#### Task requirements:
Transcribe all of the records exactly, leaving every line as it is.

(Stored items)
----

{"formula": "tBuNH2 adsorbed on bare Cu(111)", "case": "coverage 1.14 × 10¹⁴ cm⁻², molecular state", "xc": "r2SCAN+rVV10", "minimum N-Cu distance between adsorbate N and surface Cu [Å]": 2.10, "largest change in carbon-nitrogen bond length on adsorption [Å]": 0.024}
Computed values

We ran r2SCAN+rVV10 on hexagonal CaTa$_{4}$O$_{11}$ (10$\bar{1}$2) with an orthorhombic LaLuO$_{3}$ (001) overlayer and found that its work of separation is 2.04 J/m², its shortest distance across is 1.97 Å and its interface dipole is -1.69 eV. We ran r2SCAN+rVV10 on body-centered cubic Nb (100) with a hexagonal WC (10$\bar{1}$0) overlayer and found that its work of separation is 5.03 J/m², its shortest distance across is 2.07 Å and its contact potential is 1.72 eV.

Computed values

According to DFT (PBEsol), S at the Se position in RbCo₂Se₂ (I4/mmm) (substitution level 1/10) has a substitution energy E_sub of -0.54 eV.

At the HSE06+D3 level, MgSbSe₃ (R3̄) shows a computed bandgap of 1.94 eV.

At the r2SCAN+SOC level, a neutral missing C atom (site 1 of 2) in NbC (P6₃/mmc) (48-atom host supercell, Nb-rich regime) shows an E_f of -0.66 eV.

At the HLE17 level, the (100) face of Ir₅Rh₄ (I4/mmm) (4.0 Å thick layer) shows a N(E) within ~0.2 eV of EF of 1.972 states/eV per atom.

----

#### Expected answer:
{"formula": "tBuNH2 adsorbed on bare Cu(111)", "case": "coverage 1.14 × 10¹⁴ cm⁻², molecular state", "xc": "r2SCAN+rVV10", "minimum N-Cu distance between adsorbate N and surface Cu [Å]": 2.10, "largest change in carbon-nitrogen bond length on adsorption [Å]": 0.024}
Computed values

We ran r2SCAN+rVV10 on hexagonal CaTa$_{4}$O$_{11}$ (10$\bar{1}$2) with an orthorhombic LaLuO$_{3}$ (001) overlayer and found that its work of separation is 2.04 J/m², its shortest distance across is 1.97 Å and its interface dipole is -1.69 eV. We ran r2SCAN+rVV10 on body-centered cubic Nb (100) with a hexagonal WC (10$\bar{1}$0) overlayer and found that its work of separation is 5.03 J/m², its shortest distance across is 2.07 Å and its contact potential is 1.72 eV.

Computed values

According to DFT (PBEsol), S at the Se position in RbCo₂Se₂ (I4/mmm) (substitution level 1/10) has a substitution energy E_sub of -0.54 eV.

At the HSE06+D3 level, MgSbSe₃ (R3̄) shows a computed bandgap of 1.94 eV.

At the r2SCAN+SOC level, a neutral missing C atom (site 1 of 2) in NbC (P6₃/mmc) (48-atom host supercell, Nb-rich regime) shows an E_f of -0.66 eV.

At the HLE17 level, the (100) face of Ir₅Rh₄ (I4/mmm) (4.0 Å thick layer) shows a N(E) within ~0.2 eV of EF of 1.972 states/eV per atom.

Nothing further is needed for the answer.